__Problem to solve__: The answer must consist of every line in the records that contains the word "monoclinic".

Saved entries:
___

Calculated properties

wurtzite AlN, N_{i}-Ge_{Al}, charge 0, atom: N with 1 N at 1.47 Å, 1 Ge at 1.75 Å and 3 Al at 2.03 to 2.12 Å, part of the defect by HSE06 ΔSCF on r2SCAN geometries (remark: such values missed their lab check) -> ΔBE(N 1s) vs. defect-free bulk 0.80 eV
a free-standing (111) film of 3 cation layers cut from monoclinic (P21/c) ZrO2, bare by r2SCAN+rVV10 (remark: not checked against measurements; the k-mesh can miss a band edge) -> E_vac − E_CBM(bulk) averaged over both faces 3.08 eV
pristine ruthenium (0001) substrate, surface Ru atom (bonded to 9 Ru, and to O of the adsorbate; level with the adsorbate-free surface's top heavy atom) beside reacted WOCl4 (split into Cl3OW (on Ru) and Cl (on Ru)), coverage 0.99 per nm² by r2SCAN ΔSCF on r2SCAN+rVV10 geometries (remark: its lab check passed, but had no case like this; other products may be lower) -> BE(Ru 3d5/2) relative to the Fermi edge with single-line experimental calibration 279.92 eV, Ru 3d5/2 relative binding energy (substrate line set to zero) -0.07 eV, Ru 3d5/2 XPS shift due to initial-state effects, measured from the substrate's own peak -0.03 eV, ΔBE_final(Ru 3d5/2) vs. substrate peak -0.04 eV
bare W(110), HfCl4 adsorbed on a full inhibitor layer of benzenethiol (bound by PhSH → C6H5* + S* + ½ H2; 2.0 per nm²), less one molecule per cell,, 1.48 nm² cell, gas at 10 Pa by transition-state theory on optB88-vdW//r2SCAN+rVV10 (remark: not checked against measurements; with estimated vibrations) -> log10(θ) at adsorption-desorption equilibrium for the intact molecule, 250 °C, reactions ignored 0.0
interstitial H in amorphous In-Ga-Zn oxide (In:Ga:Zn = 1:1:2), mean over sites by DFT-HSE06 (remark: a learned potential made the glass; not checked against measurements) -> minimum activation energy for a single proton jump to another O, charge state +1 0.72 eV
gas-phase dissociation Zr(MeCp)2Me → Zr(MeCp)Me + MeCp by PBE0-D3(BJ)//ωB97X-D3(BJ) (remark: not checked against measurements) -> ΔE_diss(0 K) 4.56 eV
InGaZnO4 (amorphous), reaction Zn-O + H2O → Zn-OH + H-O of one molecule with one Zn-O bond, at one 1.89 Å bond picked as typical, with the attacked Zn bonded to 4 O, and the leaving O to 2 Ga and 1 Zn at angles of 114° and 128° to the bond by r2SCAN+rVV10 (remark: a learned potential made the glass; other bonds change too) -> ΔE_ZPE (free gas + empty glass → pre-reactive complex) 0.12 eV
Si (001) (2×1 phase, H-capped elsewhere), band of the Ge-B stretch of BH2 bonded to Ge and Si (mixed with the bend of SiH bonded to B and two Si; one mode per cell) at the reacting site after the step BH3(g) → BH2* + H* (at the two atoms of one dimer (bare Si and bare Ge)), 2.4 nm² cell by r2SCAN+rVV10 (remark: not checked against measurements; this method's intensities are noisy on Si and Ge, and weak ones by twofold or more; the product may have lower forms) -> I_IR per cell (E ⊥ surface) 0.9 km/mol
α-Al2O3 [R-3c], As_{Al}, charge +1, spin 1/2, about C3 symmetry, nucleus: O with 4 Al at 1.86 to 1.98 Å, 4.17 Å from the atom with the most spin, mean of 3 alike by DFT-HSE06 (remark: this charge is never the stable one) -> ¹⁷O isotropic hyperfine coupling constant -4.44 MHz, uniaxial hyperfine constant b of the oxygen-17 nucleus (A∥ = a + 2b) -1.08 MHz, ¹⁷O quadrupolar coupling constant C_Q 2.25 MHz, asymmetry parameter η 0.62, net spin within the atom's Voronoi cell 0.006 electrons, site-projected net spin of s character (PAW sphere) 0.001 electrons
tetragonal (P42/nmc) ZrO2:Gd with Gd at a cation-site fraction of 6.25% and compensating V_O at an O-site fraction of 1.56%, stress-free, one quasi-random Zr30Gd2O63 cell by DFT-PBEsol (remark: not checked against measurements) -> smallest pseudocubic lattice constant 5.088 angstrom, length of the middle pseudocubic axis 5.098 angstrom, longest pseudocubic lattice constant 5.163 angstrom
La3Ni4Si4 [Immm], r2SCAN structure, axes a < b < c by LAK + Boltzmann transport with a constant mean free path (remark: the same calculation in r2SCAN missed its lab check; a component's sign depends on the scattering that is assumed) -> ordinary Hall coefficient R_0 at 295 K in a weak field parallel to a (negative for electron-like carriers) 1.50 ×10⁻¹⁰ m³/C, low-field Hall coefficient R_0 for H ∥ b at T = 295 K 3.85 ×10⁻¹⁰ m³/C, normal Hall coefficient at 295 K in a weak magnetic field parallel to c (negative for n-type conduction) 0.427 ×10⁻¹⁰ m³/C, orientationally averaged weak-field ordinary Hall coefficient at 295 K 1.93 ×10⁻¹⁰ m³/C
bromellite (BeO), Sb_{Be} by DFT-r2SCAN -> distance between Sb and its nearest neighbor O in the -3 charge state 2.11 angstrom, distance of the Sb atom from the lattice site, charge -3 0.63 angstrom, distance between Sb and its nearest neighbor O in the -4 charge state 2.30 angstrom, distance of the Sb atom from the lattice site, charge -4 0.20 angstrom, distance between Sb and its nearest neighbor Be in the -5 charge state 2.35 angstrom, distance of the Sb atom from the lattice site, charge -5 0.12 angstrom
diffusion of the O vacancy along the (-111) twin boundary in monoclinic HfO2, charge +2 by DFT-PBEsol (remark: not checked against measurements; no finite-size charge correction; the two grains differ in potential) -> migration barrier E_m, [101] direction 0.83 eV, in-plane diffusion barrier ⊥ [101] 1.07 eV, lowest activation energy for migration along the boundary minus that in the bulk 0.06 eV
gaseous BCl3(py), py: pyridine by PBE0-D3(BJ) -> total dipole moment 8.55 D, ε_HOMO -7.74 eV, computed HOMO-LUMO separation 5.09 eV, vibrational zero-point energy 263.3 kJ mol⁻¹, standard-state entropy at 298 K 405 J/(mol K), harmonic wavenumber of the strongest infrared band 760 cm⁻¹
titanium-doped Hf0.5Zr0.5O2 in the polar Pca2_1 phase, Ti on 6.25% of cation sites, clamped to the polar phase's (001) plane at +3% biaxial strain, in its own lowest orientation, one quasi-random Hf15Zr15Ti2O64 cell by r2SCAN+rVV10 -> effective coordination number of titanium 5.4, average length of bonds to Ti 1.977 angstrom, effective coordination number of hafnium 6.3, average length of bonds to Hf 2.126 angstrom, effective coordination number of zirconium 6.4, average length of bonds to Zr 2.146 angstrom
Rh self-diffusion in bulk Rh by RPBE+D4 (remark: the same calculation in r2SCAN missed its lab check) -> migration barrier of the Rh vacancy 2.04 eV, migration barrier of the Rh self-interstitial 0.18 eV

___

__Answer box__:
a free-standing (111) film of 3 cation layers cut from monoclinic (P21/c) ZrO2, bare by r2SCAN+rVV10 (remark: not checked against measurements; the k-mesh can miss a band edge) -> E_vac − E_CBM(bulk) averaged over both faces 3.08 eV
diffusion of the O vacancy along the (-111) twin boundary in monoclinic HfO2, charge +2 by DFT-PBEsol (remark: not checked against measurements; no finite-size charge correction; the two grains differ in potential) -> migration barrier E_m, [101] direction 0.83 eV, in-plane diffusion barrier ⊥ [101] 1.07 eV, lowest activation energy for migration along the boundary minus that in the bulk 0.06 eV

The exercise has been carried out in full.